### REQUIRED WORK:
The lines to copy from the listing below are those that contain the string "less".

==========

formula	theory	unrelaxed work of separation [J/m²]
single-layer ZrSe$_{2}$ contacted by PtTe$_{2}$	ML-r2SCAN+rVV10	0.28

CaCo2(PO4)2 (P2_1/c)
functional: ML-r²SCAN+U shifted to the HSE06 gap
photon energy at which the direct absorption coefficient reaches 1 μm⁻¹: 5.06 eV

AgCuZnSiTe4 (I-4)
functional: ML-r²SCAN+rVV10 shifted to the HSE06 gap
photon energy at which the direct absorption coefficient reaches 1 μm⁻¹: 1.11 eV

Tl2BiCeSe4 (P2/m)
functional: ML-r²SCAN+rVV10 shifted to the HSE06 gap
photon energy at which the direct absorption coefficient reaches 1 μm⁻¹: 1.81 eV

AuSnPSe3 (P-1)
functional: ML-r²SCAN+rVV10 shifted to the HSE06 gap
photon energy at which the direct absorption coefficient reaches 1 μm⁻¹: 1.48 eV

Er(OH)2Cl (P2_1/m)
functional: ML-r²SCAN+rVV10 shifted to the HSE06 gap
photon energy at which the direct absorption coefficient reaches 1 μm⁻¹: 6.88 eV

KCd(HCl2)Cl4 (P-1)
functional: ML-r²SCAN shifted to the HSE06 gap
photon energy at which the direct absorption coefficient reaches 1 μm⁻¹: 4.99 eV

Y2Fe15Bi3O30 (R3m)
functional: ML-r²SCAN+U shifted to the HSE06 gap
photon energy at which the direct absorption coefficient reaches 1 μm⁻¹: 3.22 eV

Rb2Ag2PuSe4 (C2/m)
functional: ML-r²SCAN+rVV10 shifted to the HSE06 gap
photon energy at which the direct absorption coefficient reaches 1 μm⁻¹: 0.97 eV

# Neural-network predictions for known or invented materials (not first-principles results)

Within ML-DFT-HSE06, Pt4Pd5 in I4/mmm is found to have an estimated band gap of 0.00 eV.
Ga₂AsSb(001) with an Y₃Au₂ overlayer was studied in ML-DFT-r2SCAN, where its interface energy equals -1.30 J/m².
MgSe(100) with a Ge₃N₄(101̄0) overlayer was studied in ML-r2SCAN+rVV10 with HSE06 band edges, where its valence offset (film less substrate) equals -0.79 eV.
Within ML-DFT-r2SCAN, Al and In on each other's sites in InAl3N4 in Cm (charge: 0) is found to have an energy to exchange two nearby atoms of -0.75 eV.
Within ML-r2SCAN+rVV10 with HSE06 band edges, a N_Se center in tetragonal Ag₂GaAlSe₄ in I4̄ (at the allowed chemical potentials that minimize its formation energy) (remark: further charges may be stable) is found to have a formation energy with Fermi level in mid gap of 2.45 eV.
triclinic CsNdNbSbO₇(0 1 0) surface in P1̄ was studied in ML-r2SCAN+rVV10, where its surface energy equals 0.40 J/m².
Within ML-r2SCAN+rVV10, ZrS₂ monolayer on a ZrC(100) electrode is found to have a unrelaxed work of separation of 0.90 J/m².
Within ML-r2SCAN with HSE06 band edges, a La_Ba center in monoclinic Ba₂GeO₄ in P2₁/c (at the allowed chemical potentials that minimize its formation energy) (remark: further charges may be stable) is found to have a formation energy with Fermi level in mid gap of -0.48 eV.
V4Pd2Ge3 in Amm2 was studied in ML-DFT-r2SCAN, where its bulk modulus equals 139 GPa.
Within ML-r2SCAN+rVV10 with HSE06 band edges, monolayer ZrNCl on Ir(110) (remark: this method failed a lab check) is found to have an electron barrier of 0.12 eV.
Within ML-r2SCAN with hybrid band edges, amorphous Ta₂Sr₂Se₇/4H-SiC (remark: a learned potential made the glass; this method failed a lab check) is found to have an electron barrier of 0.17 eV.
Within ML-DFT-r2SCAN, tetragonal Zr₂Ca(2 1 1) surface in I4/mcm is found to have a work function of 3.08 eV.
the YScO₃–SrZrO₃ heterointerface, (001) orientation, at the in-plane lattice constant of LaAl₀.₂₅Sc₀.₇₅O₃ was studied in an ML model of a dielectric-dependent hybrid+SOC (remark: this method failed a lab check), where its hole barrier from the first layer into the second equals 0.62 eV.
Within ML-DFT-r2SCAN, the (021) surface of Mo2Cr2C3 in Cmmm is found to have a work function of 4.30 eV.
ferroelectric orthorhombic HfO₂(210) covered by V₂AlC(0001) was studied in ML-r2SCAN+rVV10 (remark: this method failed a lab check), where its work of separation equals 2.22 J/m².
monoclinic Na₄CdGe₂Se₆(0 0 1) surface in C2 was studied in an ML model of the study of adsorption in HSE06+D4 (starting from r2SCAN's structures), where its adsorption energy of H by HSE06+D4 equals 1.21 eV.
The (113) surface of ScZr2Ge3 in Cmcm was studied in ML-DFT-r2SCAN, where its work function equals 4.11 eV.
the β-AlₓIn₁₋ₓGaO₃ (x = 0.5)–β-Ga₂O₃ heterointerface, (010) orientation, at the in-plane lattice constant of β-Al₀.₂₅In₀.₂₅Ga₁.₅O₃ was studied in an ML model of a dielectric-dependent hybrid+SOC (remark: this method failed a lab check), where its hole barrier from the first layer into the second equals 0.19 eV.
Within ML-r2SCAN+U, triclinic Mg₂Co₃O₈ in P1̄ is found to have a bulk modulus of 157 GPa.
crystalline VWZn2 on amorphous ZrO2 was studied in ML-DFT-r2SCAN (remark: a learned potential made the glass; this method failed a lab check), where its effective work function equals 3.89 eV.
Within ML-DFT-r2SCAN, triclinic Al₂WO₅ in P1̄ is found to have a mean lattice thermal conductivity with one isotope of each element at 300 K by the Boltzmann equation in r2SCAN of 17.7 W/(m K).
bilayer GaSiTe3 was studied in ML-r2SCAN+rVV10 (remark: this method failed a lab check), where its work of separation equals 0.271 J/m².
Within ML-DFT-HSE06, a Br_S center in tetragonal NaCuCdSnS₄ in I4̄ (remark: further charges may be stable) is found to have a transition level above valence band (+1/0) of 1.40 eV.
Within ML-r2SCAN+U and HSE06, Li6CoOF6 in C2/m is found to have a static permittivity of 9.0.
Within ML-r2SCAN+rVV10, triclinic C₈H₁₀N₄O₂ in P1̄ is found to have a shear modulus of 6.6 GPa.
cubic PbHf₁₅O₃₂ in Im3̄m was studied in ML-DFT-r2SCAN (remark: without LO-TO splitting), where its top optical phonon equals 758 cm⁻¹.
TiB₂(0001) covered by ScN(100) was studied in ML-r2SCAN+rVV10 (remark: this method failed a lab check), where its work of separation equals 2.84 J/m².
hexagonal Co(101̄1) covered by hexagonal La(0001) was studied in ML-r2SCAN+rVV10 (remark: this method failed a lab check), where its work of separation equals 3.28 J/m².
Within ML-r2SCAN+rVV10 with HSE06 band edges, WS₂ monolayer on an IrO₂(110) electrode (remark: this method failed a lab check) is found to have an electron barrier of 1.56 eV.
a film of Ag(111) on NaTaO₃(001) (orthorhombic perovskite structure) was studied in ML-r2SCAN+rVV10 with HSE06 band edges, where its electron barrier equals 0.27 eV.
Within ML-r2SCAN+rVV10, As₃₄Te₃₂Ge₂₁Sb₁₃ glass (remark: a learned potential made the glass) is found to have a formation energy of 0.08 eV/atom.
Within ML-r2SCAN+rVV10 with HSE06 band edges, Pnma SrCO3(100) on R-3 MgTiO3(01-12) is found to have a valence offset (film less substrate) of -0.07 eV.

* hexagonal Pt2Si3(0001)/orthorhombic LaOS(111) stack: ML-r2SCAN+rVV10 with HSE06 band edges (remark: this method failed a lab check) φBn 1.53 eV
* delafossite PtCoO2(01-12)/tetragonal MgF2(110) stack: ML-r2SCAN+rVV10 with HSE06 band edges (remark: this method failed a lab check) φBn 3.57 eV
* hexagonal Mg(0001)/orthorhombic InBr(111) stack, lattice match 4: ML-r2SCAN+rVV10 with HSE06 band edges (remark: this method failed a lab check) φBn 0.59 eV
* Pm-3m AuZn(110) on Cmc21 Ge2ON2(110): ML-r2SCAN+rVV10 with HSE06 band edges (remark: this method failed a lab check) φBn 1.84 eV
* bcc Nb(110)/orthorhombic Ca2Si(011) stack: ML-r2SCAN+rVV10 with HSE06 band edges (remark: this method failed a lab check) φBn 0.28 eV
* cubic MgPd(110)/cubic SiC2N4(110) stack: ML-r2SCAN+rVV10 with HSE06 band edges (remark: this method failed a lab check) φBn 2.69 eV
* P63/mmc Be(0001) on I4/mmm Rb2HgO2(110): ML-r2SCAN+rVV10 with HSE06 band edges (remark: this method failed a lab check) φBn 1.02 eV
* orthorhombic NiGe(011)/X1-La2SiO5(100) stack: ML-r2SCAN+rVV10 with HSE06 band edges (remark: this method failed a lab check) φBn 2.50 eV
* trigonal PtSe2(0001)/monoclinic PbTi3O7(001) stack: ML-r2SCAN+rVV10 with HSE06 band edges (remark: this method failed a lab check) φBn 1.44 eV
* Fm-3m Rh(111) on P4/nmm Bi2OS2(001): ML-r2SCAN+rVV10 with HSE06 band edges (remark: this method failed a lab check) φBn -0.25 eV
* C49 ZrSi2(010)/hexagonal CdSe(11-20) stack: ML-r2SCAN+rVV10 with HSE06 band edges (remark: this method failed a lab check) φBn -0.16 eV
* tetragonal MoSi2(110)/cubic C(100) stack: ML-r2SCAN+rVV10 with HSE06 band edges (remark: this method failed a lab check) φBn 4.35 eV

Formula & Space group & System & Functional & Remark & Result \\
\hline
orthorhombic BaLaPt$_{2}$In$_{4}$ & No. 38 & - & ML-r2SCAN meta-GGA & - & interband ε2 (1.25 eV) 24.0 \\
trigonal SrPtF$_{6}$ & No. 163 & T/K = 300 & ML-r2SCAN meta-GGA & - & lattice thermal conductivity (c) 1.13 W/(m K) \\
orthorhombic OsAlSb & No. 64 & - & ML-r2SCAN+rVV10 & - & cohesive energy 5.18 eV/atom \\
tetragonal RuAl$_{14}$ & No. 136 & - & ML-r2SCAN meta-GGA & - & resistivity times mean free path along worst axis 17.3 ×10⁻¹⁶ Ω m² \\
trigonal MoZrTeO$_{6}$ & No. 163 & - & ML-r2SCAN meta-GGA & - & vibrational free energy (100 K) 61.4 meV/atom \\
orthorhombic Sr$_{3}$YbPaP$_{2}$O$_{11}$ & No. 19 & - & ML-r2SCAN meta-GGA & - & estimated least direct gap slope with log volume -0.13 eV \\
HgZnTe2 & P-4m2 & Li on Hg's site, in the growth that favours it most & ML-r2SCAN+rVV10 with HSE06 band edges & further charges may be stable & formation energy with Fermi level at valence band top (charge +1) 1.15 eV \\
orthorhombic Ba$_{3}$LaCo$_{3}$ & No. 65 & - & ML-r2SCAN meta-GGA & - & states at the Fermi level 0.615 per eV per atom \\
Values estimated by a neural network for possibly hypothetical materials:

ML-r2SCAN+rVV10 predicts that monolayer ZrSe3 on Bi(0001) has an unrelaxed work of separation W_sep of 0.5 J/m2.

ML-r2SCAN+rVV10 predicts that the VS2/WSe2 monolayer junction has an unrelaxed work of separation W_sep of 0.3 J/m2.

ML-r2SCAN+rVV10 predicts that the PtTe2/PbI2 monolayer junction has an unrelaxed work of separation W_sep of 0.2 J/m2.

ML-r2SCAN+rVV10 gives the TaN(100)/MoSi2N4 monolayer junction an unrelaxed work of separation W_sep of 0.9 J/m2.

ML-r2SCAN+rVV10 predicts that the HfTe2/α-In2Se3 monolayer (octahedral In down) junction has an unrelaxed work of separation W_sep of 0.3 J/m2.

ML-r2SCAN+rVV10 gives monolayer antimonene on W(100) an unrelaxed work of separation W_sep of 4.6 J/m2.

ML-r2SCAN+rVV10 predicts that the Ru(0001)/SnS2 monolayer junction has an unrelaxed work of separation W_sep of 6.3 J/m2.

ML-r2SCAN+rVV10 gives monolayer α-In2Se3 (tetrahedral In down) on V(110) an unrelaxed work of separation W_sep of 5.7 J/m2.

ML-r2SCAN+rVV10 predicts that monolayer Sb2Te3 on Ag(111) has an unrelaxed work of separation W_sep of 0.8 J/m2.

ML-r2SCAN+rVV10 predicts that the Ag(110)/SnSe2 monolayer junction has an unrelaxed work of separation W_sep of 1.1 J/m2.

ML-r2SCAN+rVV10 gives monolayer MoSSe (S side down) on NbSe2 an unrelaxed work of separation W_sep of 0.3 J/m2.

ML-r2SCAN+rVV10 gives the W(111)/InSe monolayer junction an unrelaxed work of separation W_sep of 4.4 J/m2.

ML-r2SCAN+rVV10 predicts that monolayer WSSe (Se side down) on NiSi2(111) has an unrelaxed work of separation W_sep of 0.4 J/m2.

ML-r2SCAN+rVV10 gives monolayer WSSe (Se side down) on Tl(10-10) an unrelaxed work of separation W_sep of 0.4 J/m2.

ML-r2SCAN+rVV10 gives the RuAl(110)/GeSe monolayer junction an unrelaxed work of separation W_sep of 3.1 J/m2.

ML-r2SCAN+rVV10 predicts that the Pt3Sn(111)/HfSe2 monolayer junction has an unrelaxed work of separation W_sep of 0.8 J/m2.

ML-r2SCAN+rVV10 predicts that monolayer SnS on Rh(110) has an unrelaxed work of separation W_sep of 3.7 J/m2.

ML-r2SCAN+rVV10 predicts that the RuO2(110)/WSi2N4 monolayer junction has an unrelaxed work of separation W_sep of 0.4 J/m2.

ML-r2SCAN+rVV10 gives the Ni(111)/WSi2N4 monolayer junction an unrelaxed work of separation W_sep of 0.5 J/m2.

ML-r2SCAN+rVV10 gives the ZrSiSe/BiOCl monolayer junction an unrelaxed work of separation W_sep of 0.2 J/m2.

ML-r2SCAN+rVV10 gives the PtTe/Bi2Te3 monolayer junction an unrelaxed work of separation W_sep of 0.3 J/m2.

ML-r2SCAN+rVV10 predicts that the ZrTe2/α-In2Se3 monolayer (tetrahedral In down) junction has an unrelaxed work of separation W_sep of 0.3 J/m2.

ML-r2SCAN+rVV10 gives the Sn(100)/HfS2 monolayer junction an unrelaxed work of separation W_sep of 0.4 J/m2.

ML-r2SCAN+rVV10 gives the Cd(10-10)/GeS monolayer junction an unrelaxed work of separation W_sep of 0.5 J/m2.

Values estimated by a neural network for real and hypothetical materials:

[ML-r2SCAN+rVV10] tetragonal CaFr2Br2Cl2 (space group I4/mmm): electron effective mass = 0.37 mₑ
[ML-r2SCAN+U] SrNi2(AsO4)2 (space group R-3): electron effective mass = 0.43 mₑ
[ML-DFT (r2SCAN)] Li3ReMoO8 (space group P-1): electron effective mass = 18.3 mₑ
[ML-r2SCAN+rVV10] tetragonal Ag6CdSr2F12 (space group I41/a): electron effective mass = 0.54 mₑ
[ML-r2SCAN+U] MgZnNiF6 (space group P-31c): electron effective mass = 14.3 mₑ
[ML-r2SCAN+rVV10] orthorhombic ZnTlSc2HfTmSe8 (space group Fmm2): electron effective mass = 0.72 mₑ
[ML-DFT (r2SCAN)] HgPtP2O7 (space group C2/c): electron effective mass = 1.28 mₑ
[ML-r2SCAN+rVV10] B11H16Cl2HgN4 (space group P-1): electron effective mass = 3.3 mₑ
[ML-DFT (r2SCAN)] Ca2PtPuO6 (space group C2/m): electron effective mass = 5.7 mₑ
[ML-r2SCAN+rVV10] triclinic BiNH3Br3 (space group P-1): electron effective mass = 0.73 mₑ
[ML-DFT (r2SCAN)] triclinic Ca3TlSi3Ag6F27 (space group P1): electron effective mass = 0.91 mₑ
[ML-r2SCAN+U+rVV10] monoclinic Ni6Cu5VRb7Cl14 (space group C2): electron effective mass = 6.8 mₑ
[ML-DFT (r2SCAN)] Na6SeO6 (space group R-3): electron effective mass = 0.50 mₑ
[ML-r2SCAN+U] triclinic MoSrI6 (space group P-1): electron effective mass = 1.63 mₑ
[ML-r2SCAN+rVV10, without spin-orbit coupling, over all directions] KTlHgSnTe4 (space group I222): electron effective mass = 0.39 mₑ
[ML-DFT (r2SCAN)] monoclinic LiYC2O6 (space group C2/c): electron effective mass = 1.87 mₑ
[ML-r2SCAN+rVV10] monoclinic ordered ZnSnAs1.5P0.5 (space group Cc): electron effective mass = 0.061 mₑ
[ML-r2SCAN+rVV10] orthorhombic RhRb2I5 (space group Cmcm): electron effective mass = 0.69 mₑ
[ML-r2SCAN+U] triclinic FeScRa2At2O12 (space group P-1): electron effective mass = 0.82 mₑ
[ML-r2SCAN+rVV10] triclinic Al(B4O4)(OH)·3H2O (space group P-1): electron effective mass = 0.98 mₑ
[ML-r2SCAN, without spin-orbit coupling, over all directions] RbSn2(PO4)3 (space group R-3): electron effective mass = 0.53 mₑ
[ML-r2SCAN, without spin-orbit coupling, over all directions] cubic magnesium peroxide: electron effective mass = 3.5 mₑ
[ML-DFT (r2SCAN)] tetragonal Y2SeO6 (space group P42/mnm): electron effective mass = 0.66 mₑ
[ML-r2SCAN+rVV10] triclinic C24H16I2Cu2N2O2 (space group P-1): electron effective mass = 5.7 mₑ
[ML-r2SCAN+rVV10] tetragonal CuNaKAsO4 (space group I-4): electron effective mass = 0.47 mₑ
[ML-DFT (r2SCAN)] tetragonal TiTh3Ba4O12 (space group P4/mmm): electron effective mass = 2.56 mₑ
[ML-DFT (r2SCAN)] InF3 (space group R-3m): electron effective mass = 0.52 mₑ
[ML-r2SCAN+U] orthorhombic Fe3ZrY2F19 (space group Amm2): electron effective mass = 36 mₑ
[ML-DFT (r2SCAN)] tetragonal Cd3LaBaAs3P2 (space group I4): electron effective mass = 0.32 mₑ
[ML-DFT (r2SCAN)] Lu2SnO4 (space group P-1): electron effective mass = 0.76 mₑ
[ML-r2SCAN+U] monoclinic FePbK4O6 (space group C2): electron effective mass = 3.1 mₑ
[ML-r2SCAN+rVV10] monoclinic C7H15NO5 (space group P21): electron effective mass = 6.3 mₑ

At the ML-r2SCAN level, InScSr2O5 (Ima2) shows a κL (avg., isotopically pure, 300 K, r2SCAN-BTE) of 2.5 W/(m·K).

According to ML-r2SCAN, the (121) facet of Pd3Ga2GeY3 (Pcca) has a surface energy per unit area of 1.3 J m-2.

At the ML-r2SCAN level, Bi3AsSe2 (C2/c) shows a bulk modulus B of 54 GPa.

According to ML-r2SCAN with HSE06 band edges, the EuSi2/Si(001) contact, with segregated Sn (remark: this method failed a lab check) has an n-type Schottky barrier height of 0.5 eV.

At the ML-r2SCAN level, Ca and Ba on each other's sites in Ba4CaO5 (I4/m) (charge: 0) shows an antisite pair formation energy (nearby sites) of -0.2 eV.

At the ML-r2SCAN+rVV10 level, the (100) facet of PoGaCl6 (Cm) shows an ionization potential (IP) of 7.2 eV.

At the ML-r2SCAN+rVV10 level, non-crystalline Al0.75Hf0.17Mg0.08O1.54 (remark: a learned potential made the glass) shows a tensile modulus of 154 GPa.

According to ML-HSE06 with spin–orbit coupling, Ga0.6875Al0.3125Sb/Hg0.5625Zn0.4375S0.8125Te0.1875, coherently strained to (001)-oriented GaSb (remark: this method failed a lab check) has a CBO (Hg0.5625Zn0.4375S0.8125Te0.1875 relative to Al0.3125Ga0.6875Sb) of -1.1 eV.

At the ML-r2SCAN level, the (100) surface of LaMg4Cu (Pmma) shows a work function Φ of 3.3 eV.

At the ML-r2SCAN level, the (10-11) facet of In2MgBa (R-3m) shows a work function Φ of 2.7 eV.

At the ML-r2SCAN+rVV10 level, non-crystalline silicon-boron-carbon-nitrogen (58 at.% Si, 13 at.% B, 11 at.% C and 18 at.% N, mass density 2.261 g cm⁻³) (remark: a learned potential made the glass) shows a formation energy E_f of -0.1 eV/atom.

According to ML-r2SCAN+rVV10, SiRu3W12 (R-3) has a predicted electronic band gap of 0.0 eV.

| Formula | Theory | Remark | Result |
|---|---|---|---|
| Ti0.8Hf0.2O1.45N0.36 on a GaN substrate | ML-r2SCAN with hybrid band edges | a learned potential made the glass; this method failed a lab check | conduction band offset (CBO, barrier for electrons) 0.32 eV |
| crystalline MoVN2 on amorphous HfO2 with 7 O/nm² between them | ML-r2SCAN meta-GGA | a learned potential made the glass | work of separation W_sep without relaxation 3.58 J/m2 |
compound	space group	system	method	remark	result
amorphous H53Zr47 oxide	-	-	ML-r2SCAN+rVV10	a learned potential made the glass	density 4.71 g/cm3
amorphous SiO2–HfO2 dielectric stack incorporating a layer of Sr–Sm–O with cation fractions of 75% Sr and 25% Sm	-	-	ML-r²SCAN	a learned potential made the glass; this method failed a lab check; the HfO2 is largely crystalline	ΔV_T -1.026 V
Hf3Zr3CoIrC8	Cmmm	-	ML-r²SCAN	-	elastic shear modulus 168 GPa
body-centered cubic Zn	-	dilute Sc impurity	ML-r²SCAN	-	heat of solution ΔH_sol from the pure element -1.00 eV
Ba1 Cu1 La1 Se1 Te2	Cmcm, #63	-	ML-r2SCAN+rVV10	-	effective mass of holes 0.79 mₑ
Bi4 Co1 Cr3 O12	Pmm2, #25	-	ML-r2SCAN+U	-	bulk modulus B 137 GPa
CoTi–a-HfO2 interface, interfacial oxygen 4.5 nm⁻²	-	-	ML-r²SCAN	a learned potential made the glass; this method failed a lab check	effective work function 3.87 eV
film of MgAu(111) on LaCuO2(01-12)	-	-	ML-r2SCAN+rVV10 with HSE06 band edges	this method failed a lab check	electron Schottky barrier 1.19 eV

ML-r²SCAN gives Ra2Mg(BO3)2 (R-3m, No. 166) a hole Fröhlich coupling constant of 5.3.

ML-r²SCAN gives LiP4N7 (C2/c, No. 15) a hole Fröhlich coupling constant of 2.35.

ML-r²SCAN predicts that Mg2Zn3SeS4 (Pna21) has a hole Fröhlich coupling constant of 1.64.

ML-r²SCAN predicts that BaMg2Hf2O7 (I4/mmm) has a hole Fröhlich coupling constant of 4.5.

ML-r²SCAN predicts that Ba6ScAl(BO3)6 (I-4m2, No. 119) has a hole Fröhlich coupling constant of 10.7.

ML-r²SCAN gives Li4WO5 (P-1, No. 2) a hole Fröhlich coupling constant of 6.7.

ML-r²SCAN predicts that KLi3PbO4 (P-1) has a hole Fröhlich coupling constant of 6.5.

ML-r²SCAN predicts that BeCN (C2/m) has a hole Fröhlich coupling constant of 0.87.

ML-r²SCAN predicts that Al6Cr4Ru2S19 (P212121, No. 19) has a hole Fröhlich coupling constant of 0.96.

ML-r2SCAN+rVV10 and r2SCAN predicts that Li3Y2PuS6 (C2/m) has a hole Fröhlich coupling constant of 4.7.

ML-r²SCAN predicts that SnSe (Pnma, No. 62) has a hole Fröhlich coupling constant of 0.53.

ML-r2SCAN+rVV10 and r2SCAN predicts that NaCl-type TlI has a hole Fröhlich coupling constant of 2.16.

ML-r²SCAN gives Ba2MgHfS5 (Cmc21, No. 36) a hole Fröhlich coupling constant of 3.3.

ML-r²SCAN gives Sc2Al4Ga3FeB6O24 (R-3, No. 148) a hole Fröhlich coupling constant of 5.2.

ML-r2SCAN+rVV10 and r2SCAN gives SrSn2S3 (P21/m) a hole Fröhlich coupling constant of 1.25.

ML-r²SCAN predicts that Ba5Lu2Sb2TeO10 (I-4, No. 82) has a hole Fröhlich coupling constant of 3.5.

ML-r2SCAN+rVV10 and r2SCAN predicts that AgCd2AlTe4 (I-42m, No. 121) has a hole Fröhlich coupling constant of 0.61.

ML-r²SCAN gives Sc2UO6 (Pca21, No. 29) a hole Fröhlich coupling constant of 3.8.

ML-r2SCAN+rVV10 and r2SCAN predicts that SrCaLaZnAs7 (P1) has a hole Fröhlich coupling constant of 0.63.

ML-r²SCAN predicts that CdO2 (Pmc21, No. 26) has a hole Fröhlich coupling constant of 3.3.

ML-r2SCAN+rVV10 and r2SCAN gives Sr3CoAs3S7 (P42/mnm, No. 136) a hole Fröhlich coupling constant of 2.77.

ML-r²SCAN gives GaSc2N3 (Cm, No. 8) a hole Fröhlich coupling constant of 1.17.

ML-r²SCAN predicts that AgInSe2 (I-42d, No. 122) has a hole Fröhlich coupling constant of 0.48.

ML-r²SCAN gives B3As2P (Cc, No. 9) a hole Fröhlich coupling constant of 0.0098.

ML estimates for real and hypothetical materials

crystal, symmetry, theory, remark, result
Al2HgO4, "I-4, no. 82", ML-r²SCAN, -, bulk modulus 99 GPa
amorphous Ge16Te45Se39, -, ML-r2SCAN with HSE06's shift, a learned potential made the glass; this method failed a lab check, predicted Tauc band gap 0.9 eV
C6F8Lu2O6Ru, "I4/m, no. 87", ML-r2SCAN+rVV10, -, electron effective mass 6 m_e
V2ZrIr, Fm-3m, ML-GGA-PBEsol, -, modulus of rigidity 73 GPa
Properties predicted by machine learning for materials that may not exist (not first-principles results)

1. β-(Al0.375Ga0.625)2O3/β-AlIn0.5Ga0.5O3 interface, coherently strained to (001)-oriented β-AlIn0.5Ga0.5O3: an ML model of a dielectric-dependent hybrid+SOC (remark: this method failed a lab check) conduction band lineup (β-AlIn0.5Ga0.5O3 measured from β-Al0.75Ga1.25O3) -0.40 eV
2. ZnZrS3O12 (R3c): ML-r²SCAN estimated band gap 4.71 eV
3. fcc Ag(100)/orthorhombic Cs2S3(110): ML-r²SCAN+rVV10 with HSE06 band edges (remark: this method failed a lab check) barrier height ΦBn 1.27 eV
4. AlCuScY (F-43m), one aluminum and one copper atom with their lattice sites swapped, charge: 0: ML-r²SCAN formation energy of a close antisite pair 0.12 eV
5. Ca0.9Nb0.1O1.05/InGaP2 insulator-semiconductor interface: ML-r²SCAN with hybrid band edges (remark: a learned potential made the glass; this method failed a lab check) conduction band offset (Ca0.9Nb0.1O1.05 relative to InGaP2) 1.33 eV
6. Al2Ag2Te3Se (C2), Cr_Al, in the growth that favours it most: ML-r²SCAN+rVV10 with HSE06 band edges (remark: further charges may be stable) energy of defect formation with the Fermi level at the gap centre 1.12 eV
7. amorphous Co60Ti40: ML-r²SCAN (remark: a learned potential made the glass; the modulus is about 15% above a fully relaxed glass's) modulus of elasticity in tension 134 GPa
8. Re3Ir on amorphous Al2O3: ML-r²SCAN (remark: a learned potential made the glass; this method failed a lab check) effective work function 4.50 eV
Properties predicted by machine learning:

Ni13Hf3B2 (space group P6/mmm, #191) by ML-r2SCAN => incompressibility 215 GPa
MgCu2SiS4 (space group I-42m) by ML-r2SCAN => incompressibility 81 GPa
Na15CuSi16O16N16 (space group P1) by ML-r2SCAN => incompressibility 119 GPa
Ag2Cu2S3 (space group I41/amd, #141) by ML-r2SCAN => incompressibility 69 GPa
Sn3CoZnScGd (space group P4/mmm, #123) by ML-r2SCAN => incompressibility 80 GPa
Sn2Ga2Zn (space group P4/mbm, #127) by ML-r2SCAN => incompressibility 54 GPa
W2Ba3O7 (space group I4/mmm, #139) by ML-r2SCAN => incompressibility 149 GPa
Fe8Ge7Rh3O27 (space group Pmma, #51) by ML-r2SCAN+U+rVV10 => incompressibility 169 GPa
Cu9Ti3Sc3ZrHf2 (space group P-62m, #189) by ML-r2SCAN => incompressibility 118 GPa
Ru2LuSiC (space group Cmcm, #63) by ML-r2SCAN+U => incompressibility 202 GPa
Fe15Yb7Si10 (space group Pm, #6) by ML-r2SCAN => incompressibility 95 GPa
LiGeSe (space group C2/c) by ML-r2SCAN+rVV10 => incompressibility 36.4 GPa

==========

### RESPONSE:
MgSe(100) with a Ge₃N₄(101̄0) overlayer was studied in ML-r2SCAN+rVV10 with HSE06 band edges, where its valence offset (film less substrate) equals -0.79 eV.
Within ML-r2SCAN+rVV10 with HSE06 band edges, Pnma SrCO3(100) on R-3 MgTiO3(01-12) is found to have a valence offset (film less substrate) of -0.07 eV.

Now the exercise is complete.